• [PROMPT]:
Your job is to set down the stretch of entries that opens with the line containing "states/eV per atom |" and closes with the line containing "21.0 Å³/atom |". Keep both end lines, copy each exactly, and add nothing.

(Stored data)
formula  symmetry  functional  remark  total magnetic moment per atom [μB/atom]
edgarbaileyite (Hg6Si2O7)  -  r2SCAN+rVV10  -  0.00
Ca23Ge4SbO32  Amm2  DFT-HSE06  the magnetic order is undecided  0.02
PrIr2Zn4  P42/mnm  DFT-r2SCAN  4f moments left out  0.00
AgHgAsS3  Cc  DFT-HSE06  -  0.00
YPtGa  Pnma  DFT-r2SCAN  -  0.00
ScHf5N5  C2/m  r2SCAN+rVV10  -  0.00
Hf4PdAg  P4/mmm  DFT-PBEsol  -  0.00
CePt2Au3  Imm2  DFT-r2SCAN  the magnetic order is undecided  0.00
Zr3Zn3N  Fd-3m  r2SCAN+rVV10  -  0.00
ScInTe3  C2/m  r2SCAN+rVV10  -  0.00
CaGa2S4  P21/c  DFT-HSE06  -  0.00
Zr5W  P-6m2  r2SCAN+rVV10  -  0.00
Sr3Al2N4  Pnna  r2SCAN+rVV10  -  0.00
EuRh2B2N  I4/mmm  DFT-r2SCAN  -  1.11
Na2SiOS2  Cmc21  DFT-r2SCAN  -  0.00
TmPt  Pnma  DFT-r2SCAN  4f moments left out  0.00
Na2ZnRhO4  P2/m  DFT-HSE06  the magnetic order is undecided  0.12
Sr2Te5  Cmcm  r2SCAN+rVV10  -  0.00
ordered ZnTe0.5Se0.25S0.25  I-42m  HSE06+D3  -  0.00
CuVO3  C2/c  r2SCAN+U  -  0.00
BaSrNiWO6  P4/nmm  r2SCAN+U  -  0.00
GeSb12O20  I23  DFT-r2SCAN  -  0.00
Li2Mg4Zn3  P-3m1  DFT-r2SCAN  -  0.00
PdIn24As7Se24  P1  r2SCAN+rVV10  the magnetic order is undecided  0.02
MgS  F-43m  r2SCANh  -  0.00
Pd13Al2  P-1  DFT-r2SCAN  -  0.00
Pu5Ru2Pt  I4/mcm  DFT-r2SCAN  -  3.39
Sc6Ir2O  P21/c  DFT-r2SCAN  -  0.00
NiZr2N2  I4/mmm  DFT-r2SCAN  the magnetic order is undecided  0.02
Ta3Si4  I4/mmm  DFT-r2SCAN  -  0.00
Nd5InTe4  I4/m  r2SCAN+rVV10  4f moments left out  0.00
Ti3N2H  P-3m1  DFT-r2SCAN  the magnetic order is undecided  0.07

...

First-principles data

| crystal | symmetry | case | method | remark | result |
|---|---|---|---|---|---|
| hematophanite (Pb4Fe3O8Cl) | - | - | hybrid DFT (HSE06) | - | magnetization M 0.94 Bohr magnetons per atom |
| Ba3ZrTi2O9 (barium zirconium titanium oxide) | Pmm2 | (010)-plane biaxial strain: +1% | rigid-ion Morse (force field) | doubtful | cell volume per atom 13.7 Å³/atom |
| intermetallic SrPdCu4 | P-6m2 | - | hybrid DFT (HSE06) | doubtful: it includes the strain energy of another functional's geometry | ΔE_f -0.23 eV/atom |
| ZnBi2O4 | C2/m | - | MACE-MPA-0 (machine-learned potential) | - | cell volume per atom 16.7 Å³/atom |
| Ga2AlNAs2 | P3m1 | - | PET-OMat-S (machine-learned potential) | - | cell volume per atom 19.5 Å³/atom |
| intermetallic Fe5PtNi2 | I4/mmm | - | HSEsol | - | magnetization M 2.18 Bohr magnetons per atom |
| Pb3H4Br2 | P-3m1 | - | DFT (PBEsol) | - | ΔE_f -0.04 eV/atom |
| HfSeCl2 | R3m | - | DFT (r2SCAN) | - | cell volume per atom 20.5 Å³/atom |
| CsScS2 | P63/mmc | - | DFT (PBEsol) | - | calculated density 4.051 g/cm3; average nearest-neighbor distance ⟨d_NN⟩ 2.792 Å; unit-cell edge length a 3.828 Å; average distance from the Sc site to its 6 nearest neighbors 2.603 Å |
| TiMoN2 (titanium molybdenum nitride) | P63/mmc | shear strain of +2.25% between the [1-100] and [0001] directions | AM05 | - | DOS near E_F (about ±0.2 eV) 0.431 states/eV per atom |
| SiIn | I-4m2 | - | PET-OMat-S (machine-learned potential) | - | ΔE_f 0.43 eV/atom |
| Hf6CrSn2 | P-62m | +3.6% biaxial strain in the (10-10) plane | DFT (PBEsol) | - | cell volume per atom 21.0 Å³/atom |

• [ANSWER TO THIS TASK]:
| TiMoN2 (titanium molybdenum nitride) | P63/mmc | shear strain of +2.25% between the [1-100] and [0001] directions | AM05 | - | DOS near E_F (about ±0.2 eV) 0.431 states/eV per atom |
| SiIn | I-4m2 | - | PET-OMat-S (machine-learned potential) | - | ΔE_f 0.43 eV/atom |
| Hf6CrSn2 | P-62m | +3.6% biaxial strain in the (10-10) plane | DFT (PBEsol) | - | cell volume per atom 21.0 Å³/atom |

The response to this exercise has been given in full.